Problem statement
Every line of the data below should be printed exactly. Nothing may be dropped.

[Saved data entries]
DFT results

PBEsol+U gives BaAuSeF (space group P4/nmm, no. 129) a mean electron effective mass of 0.20 m_e.

DFT-r2SCAN predicts that Na₂CaZnF₆ (space group Fm-3m, no. 225) has a mean electron effective mass of 0.57 m_e.

DFT-r2SCAN predicts that Ba₃TiSn₂O₉ (space group P-3m1, no. 164) has a mean electron effective mass of 0.49 m_e.

DFT-r2SCAN gives MgBeZn₄Se₂Te₄ (space group Cm, no. 8) a mean electron effective mass of 0.16 m_e.

DFT-PBEsol gives LiCd₂InTe₃Se (space group Cm, no. 8) a mean electron effective mass of 0.12 m_e.

HSE12s+SOC gives RbTlSe (space group R3m, no. 160) a mean electron effective mass of 0.42 m_e.

DFT-HSE06 predicts that Sn3AsO4F3 (space group R3) has a mean electron effective mass of 1.00 m_e.

vdW-DF3-opt2 predicts that Mg₄TeS₃ (space group P-43m, no. 215) has a mean electron effective mass of 0.29 m_e.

First-principles data

## Heusler GdCu2In
PBE results
G: 34.6 GPa
elastic modulus: 91 GPa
crystal, symmetry, method, reflectance at a wavelength of 450 nm [%], reflectance at a wavelength of 550 nm [%], reflectance at a wavelength of 633 nm [%], reflectance at a wavelength of 650 nm [%]
Fe8As, I4/mmm, r2SCAN, 52, 56, 59, 59
ordered LaNiSb0.5P0.5, P-6m2, r2SCAN, 37, 43, 48, 46
Sr2AgAu4Sb3, P-4m2, r2SCAN+rVV10, 49, 49, 47, 46
HfTiSn, P63/mmc, r2SCAN, 50, 48, 49, 49
YbTaRu2, P4/mmm, r2SCAN, 51, 53, 55, 54
Ca3Ir3Ge8, C2/m, r2SCAN, 51, 53, 55, 55
Nb5Ru6Al, Immm, r2SCAN, 58, 59, 57, 57
Sc2SiSe, R-3m, r2SCAN, 37, 39, 44, 45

DFT results

[PET-MAD-S 1.6 (machine-learned potential)] orthorhombic Mg₂CdS₂Se [Cmc2₁, No. 36]: ΔEf = -1.4 eV per atom
[SCAN+rVV10] c-In₂O₃ (remark: doubtful: it includes the strain energy of another functional's geometry): ΔEf = -1.9 eV per atom; vs experimental value: formation enthalpy -925.79 kJ/mol (cubic, 298.15 K)
[DFT-HSE06] trigonal ScPbIO₆ [P312, No. 149] (remark: doubtful: it includes the strain energy of another functional's geometry): ΔEf = -1.5 eV per atom
[DFT-PBEsol] rhombohedral Nb₂Mo₂O₁₁ [R-3m, No. 166], two-dimensional structure, 1 layer (remark: doubtful: it includes the strain energy of another functional's geometry): ΔEf = -2.2 eV per atom
[DFT (LDA)] trigonal Co₂Ni₂Cu [P-3m1, No. 164] (remark: doubtful: it includes the strain energy of another functional's geometry): ΔEf = 0.0 eV per atom
[DFT-PBEsol] wurtzite InN [P63mc] (remark: doubtful: it includes the strain energy of another functional's geometry): ΔEf = -0.1 eV per atom; vs experimental value: formation enthalpy -4.8 kcal/mol (298 K)
[DFT-r2SCAN] orthorhombic MgIn₃Ga₂O₈ [Imm2, No. 44]: ΔEf = -2.0 eV per atom
[MACE-MPA-0 (machine-learned potential)] cubic CaTl₃ [Pm-3m, No. 221]: ΔEf = -0.2 eV per atom
[DFT-HSE06] tetragonal Mg₂CdHg₅S₈ [I-42m, No. 121]: ΔEf = -0.6 eV per atom
[DFT (LDA)] rhombohedral In₅N₂PAs₂ [R3m, No. 160] (remark: doubtful: it includes the strain energy of another functional's geometry): ΔEf = 0.0 eV per atom
[SOGGA] NaMn3O6 [C2/m] (remark: doubtful: it includes the strain energy of another functional's geometry): ΔEf = -1.8 eV per atom
[DFT-PBEsol] orthorhombic La₃YBiSb₃ [Amm2, No. 38]: ΔEf = -1.2 eV per atom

Answer
DFT results

PBEsol+U gives BaAuSeF (space group P4/nmm, no. 129) a mean electron effective mass of 0.20 m_e.

DFT-r2SCAN predicts that Na₂CaZnF₆ (space group Fm-3m, no. 225) has a mean electron effective mass of 0.57 m_e.

DFT-r2SCAN predicts that Ba₃TiSn₂O₉ (space group P-3m1, no. 164) has a mean electron effective mass of 0.49 m_e.

DFT-r2SCAN gives MgBeZn₄Se₂Te₄ (space group Cm, no. 8) a mean electron effective mass of 0.16 m_e.

DFT-PBEsol gives LiCd₂InTe₃Se (space group Cm, no. 8) a mean electron effective mass of 0.12 m_e.

HSE12s+SOC gives RbTlSe (space group R3m, no. 160) a mean electron effective mass of 0.42 m_e.

DFT-HSE06 predicts that Sn3AsO4F3 (space group R3) has a mean electron effective mass of 1.00 m_e.

vdW-DF3-opt2 predicts that Mg₄TeS₃ (space group P-43m, no. 215) has a mean electron effective mass of 0.29 m_e.

First-principles data

## Heusler GdCu2In
PBE results
G: 34.6 GPa
elastic modulus: 91 GPa
crystal, symmetry, method, reflectance at a wavelength of 450 nm [%], reflectance at a wavelength of 550 nm [%], reflectance at a wavelength of 633 nm [%], reflectance at a wavelength of 650 nm [%]
Fe8As, I4/mmm, r2SCAN, 52, 56, 59, 59
ordered LaNiSb0.5P0.5, P-6m2, r2SCAN, 37, 43, 48, 46
Sr2AgAu4Sb3, P-4m2, r2SCAN+rVV10, 49, 49, 47, 46
HfTiSn, P63/mmc, r2SCAN, 50, 48, 49, 49
YbTaRu2, P4/mmm, r2SCAN, 51, 53, 55, 54
Ca3Ir3Ge8, C2/m, r2SCAN, 51, 53, 55, 55
Nb5Ru6Al, Immm, r2SCAN, 58, 59, 57, 57
Sc2SiSe, R-3m, r2SCAN, 37, 39, 44, 45

DFT results

[PET-MAD-S 1.6 (machine-learned potential)] orthorhombic Mg₂CdS₂Se [Cmc2₁, No. 36]: ΔEf = -1.4 eV per atom
[SCAN+rVV10] c-In₂O₃ (remark: doubtful: it includes the strain energy of another functional's geometry): ΔEf = -1.9 eV per atom; vs experimental value: formation enthalpy -925.79 kJ/mol (cubic, 298.15 K)
[DFT-HSE06] trigonal ScPbIO₆ [P312, No. 149] (remark: doubtful: it includes the strain energy of another functional's geometry): ΔEf = -1.5 eV per atom
[DFT-PBEsol] rhombohedral Nb₂Mo₂O₁₁ [R-3m, No. 166], two-dimensional structure, 1 layer (remark: doubtful: it includes the strain energy of another functional's geometry): ΔEf = -2.2 eV per atom
[DFT (LDA)] trigonal Co₂Ni₂Cu [P-3m1, No. 164] (remark: doubtful: it includes the strain energy of another functional's geometry): ΔEf = 0.0 eV per atom
[DFT-PBEsol] wurtzite InN [P63mc] (remark: doubtful: it includes the strain energy of another functional's geometry): ΔEf = -0.1 eV per atom; vs experimental value: formation enthalpy -4.8 kcal/mol (298 K)
[DFT-r2SCAN] orthorhombic MgIn₃Ga₂O₈ [Imm2, No. 44]: ΔEf = -2.0 eV per atom
[MACE-MPA-0 (machine-learned potential)] cubic CaTl₃ [Pm-3m, No. 221]: ΔEf = -0.2 eV per atom
[DFT-HSE06] tetragonal Mg₂CdHg₅S₈ [I-42m, No. 121]: ΔEf = -0.6 eV per atom
[DFT (LDA)] rhombohedral In₅N₂PAs₂ [R3m, No. 160] (remark: doubtful: it includes the strain energy of another functional's geometry): ΔEf = 0.0 eV per atom
[SOGGA] NaMn3O6 [C2/m] (remark: doubtful: it includes the strain energy of another functional's geometry): ΔEf = -1.8 eV per atom
[DFT-PBEsol] orthorhombic La₃YBiSb₃ [Amm2, No. 38]: ΔEf = -1.2 eV per atom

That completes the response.